*WHAT THIS TASK INVOLVES*.
Please return each line of the listing below exactly as written.

*AVAILABLE DATA*.
triclinic C$_{21}$H$_{21}$NO in P1 / ML-r2SCAN+rVV10 / m$_h$: 10.9 m0
orthorhombic SrGaS$_3$ in Cmmm / ML-r2SCAN meta-GGA / m$_h$: 1.46 m0
monoclinic Cs$_4$Tl$_2$Ag$_9$Br$_{15}$ in Pc / ML-r2SCAN+rVV10 / m$_h$: 1.67 m0
triclinic RbLaNpTiO$_7$ in P$\bar{1}$ / ML-r2SCAN meta-GGA / m$_h$: 29.8 m0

*EXERCISE RESPONSE*.
triclinic C$_{21}$H$_{21}$NO in P1 / ML-r2SCAN+rVV10 / m$_h$: 10.9 m0
orthorhombic SrGaS$_3$ in Cmmm / ML-r2SCAN meta-GGA / m$_h$: 1.46 m0
monoclinic Cs$_4$Tl$_2$Ag$_9$Br$_{15}$ in Pc / ML-r2SCAN+rVV10 / m$_h$: 1.67 m0
triclinic RbLaNpTiO$_7$ in P$\bar{1}$ / ML-r2SCAN meta-GGA / m$_h$: 29.8 m0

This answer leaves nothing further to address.